→ **Task brief**
Only one stretch of the data is wanted: the line containing "O 1.31 4.008 22.301", the line containing "Li 7.337 3.986 26.823", and every line between them, copied exactly.

Entries taken from a collection:
Relaxed structures: I-43m Li3NbO4(100) on Fd-3m Ge(100)

1 cell of Li3NbO4(100) on 4 of Ge(100), with [001] along [011]; the film is strained by −4.3% and −4.3% in the plane and +4.7% along its normal. The learned potential PET-MAD placed the film on the substrate, for up to three pairs of terminations. DFT then relaxed up to 6 Å on each side of the interface, with the rest of the substrate held and the rest of the film rigid, and the same atoms of each slab alone.

The interface (64 Ge, 8 H, 60 Li, 20 Nb and 80 O atoms), relaxed in r2SCAN+rVV10:
232
Lattice="8.0016 0 0 0 8.0016 0 0 0 57.6" pbc="T T F"
H 1.194 2.016 6.516
H 2.812 2.007 6.521
H 5.195 2.016 6.516
H 6.813 2.007 6.521
H 1.194 6.016 6.516
H 2.812 6.008 6.521
H 5.195 6.016 6.516
H 6.813 6.008 6.521
Ge 0.005 2.009 7.46
Ge 4.006 2.009 7.46
Ge 0.005 6.01 7.46
Ge 4.006 6.01 7.46
Ge 0.003 0.008 8.838
Ge 4.004 0.008 8.838
Ge 0.003 4.009 8.838
Ge 4.004 4.009 8.838
Ge 2.004 0.005 10.247
Ge 6.004 0.005 10.247
Ge 2.004 4.005 10.247
Ge 6.004 4.005 10.247
Ge 2.001 2.005 11.668
Ge 6.002 2.005 11.668
Ge 2.001 6.005 11.668
Ge 6.002 6.005 11.668
Ge 0 2 13.084
Ge 4.001 2 13.084
Ge 0 6.001 13.084
Ge 4.001 6.001 13.084
Ge 0 0 14.499
Ge 4.001 0 14.499
Ge 0 4.001 14.499
Ge 4.001 4.001 14.499
Ge 2 0 15.913
Ge 6.001 0 15.913
Ge 2 4.001 15.913
Ge 6.001 4.001 15.913
Ge 2 2 17.328
Ge 6.001 2 17.328
Ge 2 6.001 17.328
Ge 6.001 6.001 17.328
Ge 0 2 18.742
Ge 4.001 2 18.742
Ge 0 6.001 18.742
Ge 4.001 6.001 18.742
Ge 0 0 20.157
Ge 4.001 0 20.157
Ge 0 4.001 20.157
Ge 4.001 4.001 20.157
Ge 2 0 21.571
Ge 6.001 0 21.571
Ge 2 4.001 21.571
Ge 6.001 4.001 21.571
Ge 2 2 22.986
Ge 6.001 2 22.986
Ge 2 6.001 22.986
Ge 6.001 6.001 22.986
Ge 4.014 1.993 24.355
Ge 0.001 5.999 24.351
Ge 7.979 1.998 24.469
Ge 3.996 5.995 24.465
Ge 4.016 0.074 25.837
Ge 3.999 3.909 25.835
Ge 7.965 4.084 25.839
Ge 7.971 7.912 25.838
Ge 1.989 4.074 27.244
Ge 2 7.945 27.234
Ge 5.974 3.985 27.316
Ge 5.987 7.971 27.327
Ge 1.137 2.01 28.391
Ge 6.622 1.978 28.573
Ge 2.484 6.012 28.645
Ge 5.042 5.966 28.567
O 1.322 2.019 30.438
O 5.394 5.863 30.484
Li 1.472 7.801 30.691
Li 1.477 4.133 30.831
Li 7.398 6.054 30.925
O 7.372 0.042 31.076
Li 3.271 2.028 31.086
O 7.285 3.948 31.061
Li 3.256 6.019 31.065
Li 5.36 7.915 31.079
Nb 7.5 1.889 31.196
O 3.438 4.017 31.159
O 5.376 2.114 31.339
O 3.345 -0.001 31.388
Nb 5.29 4.035 31.41
O 1.298 6.01 31.469
O 7.428 2.016 33.106
Nb 3.449 0.138 33.247
O 5.361 4.141 33.255
Nb 1.191 5.882 33.302
O 5.308 0.004 33.442
Li 7.27 0.034 33.432
O 3.323 1.987 33.448
Li 5.426 2.018 33.468
Li 3.308 3.93 33.488
O 1.333 4.043 33.533
O 7.355 6.02 33.514
Li 7.346 3.947 33.569
O 3.296 6.069 33.582
O 1.395 7.973 33.619
Li 1.341 2.135 33.657
Li 5.472 6.069 33.7
Li 5.374 3.986 35.425
Li 5.452 0.017 35.533
Li 7.309 2.047 35.463
Li 3.341 2.129 35.529
O 1.395 6.072 35.533
O 3.299 7.972 35.497
O 7.384 0.041 35.6
O 1.337 1.989 35.622
Li 1.369 3.919 35.578
O 3.362 4.064 35.6
O 5.309 6.024 35.633
Li 7.241 6.047 35.574
Nb 1.221 0.142 35.828
O 5.36 2.031 35.771
O 7.327 4.004 35.78
Nb 3.462 5.904 35.834
Nb 5.223 1.894 37.648
O 1.349 0.007 37.699
Nb 7.464 4.143 37.651
O 3.337 6.032 37.703
O 5.343 0.056 37.867
Li 1.452 2.049 37.909
O 3.382 2.01 37.866
O 1.304 4.025 37.862
Li 3.234 3.988 37.909
O 7.345 5.982 37.869
Li 5.364 6.131 37.91
Li 7.323 7.912 37.91
O 7.295 2.078 37.971
O 5.39 3.961 37.974
Li 1.374 6.045 38.06
Li 3.313 7.993 38.062
Li 3.316 6.052 39.792
Li 1.368 7.991 39.791
Li 3.235 2.037 39.944
O 5.403 2.066 39.886
Li 1.453 3.996 39.944
O 7.285 3.972 39.883
Li 7.316 6.128 39.946
O 7.352 0.057 39.993
O 1.305 2.018 39.987
O 3.38 4.017 39.988
O 5.338 5.982 39.991
Li 5.373 7.911 39.95
O 3.331 0.012 40.156
Nb 7.467 1.898 40.209
Nb 5.219 4.142 40.205
O 1.355 6.026 40.154
Nb 3.463 0.142 42.029
Nb 1.222 5.895 42.026
O 7.338 2.031 42.081
O 5.349 4.008 42.077
O 5.305 0.025 42.239
O 3.344 1.982 42.246
O 1.342 4.056 42.245
O 7.383 6.011 42.244
Li 1.363 2.13 42.288
Li 3.322 3.912 42.288
O 3.295 6.079 42.349
Li 5.453 6.05 42.287
Li 7.235 7.989 42.286
Li 5.375 2.044 42.438
Li 7.314 3.993 42.44
O 1.389 7.961 42.352
Li 7.317 2.051 44.17
Li 5.369 3.99 44.168
Li 3.315 2.128 44.324
Li 1.372 3.91 44.328
Li 7.236 6.038 44.321
O 1.402 6.066 44.263
O 3.284 7.972 44.261
Li 5.454 7.997 44.322
O 7.38 0.017 44.366
O 1.338 1.981 44.369
O 3.351 4.058 44.371
O 5.306 6.019 44.365
O 5.356 2.025 44.532
O 7.332 4.013 44.534
Nb 1.218 0.141 44.583
Nb 3.466 5.899 44.586
Nb 5.223 1.894 46.403
Nb 7.464 4.143 46.407
O 1.349 0.007 46.455
O 3.337 6.032 46.458
O 5.338 0.053 46.615
O 3.38 2.011 46.614
O 1.307 4.024 46.612
O 7.349 5.985 46.616
Li 1.446 2.045 46.668
O 7.292 2.071 46.718
Li 3.24 3.99 46.667
O 5.395 3.966 46.718
Li 5.37 6.123 46.67
Li 7.319 7.916 46.668
Li 1.368 6.04 46.797
Li 3.319 7.997 46.802
Li 3.316 6.044 48.512
Li 1.371 7.989 48.517
O 5.396 2.068 48.633
O 7.293 3.967 48.631
O 7.349 0.047 48.736
O 1.314 2.012 48.733
Li 3.235 2.048 48.66
Li 1.456 3.984 48.66
O 3.374 4.023 48.734
O 5.341 5.988 48.735
Li 7.316 6.127 48.662
Li 5.375 7.907 48.664
O 3.358 0.029 48.888
O 1.332 6.004 48.888
Nb 7.475 1.888 48.958
Nb 5.215 4.147 48.96
Nb 3.435 0.102 50.754
O 7.343 2.018 50.813
O 5.346 4.016 50.815
Nb 1.257 5.928 50.753
O 5.269 0.001 51.114
O 3.334 1.935 51.123
Li 5.36 2.029 51.129
Li 1.379 2.11 51.086
Li 3.317 3.924 51.095
Li 7.335 4.001 51.135
O 1.358 4.094 51.117
Li 5.442 6.047 51.09
O 7.426 6.029 51.118
O 1.435 7.926 51.145
Li 7.256 7.988 51.084
O 3.252 6.111 51.158

The strained slab of I-43m Li3NbO4(100) alone (60 Li, 20 Nb and 80 O atoms), relaxed in r2SCAN+rVV10:
160
Lattice="8.0016 0 0 0 8.0016 0 0 0 33.6" pbc="T T F"
O 5.443 2.099 6.744
O 7.25 3.903 6.728
O 7.334 0.085 6.786
O 1.267 2.019 6.795
Li 3.254 2.031 6.814
Li 1.444 3.975 6.805
O 3.429 3.989 6.792
O 5.365 5.923 6.79
Li 3.337 6.014 6.755
Li 7.322 6.1 6.798
Li 5.376 7.908 6.81
Li 1.358 7.994 6.755
O 3.346 -0.001 7.092
O 1.347 6.004 7.09
Nb 7.435 1.916 7.158
Nb 5.262 4.09 7.159
Nb 3.472 0.126 8.945
Nb 1.22 5.878 8.944
O 7.356 1.995 9.024
O 5.341 4.012 9.025
O 5.315 0.008 9.178
O 3.354 1.97 9.177
Li 1.375 2.111 9.248
Li 3.318 3.896 9.249
O 1.339 4.036 9.18
O 7.38 5.997 9.181
Li 5.456 6.031 9.252
O 3.297 6.052 9.278
O 1.395 7.954 9.277
Li 7.24 7.976 9.251
Li 5.372 2.026 9.396
Li 7.324 3.98 9.408
Li 7.326 2.026 11.118
Li 5.367 3.981 11.117
Li 3.324 2.107 11.247
Li 7.243 6.027 11.249
O 1.397 6.054 11.198
O 3.296 7.954 11.196
Li 5.452 7.98 11.248
O 7.386 0.008 11.301
O 1.342 1.964 11.301
Li 1.369 3.9 11.252
O 3.351 4.042 11.303
O 5.307 6 11.302
Nb 1.228 0.121 11.517
O 5.359 2.013 11.464
O 7.333 3.993 11.466
Nb 3.464 5.886 11.52
Nb 5.226 1.879 13.336
Nb 7.467 4.128 13.339
O 3.34 6.016 13.391
O 1.351 7.994 13.387
O 5.346 0.04 13.556
Li 1.455 2.034 13.598
O 3.385 1.995 13.554
O 1.307 4.01 13.55
Li 3.237 3.973 13.597
O 7.347 5.967 13.557
Li 5.367 6.116 13.599
Li 7.326 7.897 13.599
O 7.298 2.062 13.659
O 5.393 3.945 13.663
Li 1.377 6.03 13.748
Li 3.316 7.978 13.75
Li 3.319 6.037 15.48
Li 1.371 7.976 15.479
Li 3.238 2.022 15.632
O 5.406 2.05 15.574
Li 1.456 3.981 15.633
O 7.288 3.956 15.571
Li 7.319 6.113 15.635
Li 5.376 7.895 15.639
O 7.355 0.042 15.681
O 1.308 2.003 15.676
O 3.382 4.002 15.677
O 5.341 5.966 15.68
O 1.358 6.011 15.842
O 3.334 7.998 15.845
Nb 7.47 1.883 15.897
Nb 5.221 4.127 15.893
Nb 3.466 0.127 17.717
Nb 1.225 5.88 17.714
O 7.341 2.016 17.769
O 5.352 3.993 17.765
O 5.308 0.009 17.928
O 3.347 1.966 17.935
O 1.345 4.041 17.933
O 7.386 5.996 17.932
Li 1.366 2.115 17.977
Li 3.325 3.896 17.977
Li 5.456 6.035 17.975
O 3.298 6.063 18.037
O 1.392 7.946 18.041
Li 7.238 7.974 17.975
Li 5.378 2.029 18.126
Li 7.317 3.977 18.128
Li 7.32 2.036 19.858
Li 5.372 3.975 19.857
O 3.287 7.957 19.949
Li 3.318 2.112 20.012
Li 1.375 3.895 20.017
Li 7.239 6.023 20.01
O 1.405 6.051 19.952
Li 5.457 7.982 20.01
O 7.383 0.001 20.054
O 1.34 1.966 20.058
O 3.354 4.043 20.059
O 5.309 6.004 20.053
O 5.359 2.01 20.22
O 7.335 3.998 20.222
Nb 1.221 0.126 20.271
Nb 3.469 5.883 20.275
Nb 5.226 1.879 22.092
Nb 7.467 4.128 22.095
O 3.34 6.016 22.147
O 1.351 7.994 22.143
O 5.341 0.037 22.303
O 3.382 1.996 22.303
O 1.31 4.008 22.301
O 7.352 5.97 22.305
Li 1.448 2.03 22.357
O 7.295 2.055 22.407
Li 3.243 3.975 22.355
O 5.398 3.951 22.407
Li 5.373 6.108 22.358
Li 7.322 7.901 22.356
Li 1.371 6.025 22.486
Li 3.322 7.982 22.49
Li 3.319 6.029 24.2
Li 1.374 7.974 24.206
Li 3.238 2.033 24.348
O 5.399 2.053 24.321
Li 1.458 3.969 24.348
O 7.296 3.952 24.319
O 7.352 0.032 24.424
O 1.317 1.997 24.421
O 3.377 4.008 24.423
O 5.344 5.973 24.424
Li 7.319 6.112 24.35
Li 5.378 7.892 24.352
O 3.361 0.014 24.576
Nb 7.478 1.872 24.646
Nb 5.218 4.132 24.648
O 1.335 5.989 24.576
Nb 3.438 0.087 26.443
Nb 1.26 5.913 26.442
O 7.346 2.003 26.501
O 5.349 4.001 26.503
O 3.337 1.92 26.811
Li 5.363 2.013 26.817
Li 1.382 2.094 26.774
Li 3.32 3.909 26.783
Li 7.337 3.986 26.823
O 1.361 4.079 26.806
Li 5.445 6.032 26.779
O 7.429 6.014 26.807
O 3.255 6.096 26.847
O 1.438 7.911 26.833
O 5.272 7.987 26.802
Li 7.259 7.973 26.772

→ **Result for this task**
O 1.31 4.008 22.301
O 7.352 5.97 22.305
Li 1.448 2.03 22.357
O 7.295 2.055 22.407
Li 3.243 3.975 22.355
O 5.398 3.951 22.407
Li 5.373 6.108 22.358
Li 7.322 7.901 22.356
Li 1.371 6.025 22.486
Li 3.322 7.982 22.49
Li 3.319 6.029 24.2
Li 1.374 7.974 24.206
Li 3.238 2.033 24.348
O 5.399 2.053 24.321
Li 1.458 3.969 24.348
O 7.296 3.952 24.319
O 7.352 0.032 24.424
O 1.317 1.997 24.421
O 3.377 4.008 24.423
O 5.344 5.973 24.424
Li 7.319 6.112 24.35
Li 5.378 7.892 24.352
O 3.361 0.014 24.576
Nb 7.478 1.872 24.646
Nb 5.218 4.132 24.648
O 1.335 5.989 24.576
Nb 3.438 0.087 26.443
Nb 1.26 5.913 26.442
O 7.346 2.003 26.501
O 5.349 4.001 26.503
O 3.337 1.92 26.811
Li 5.363 2.013 26.817
Li 1.382 2.094 26.774
Li 3.32 3.909 26.783
Li 7.337 3.986 26.823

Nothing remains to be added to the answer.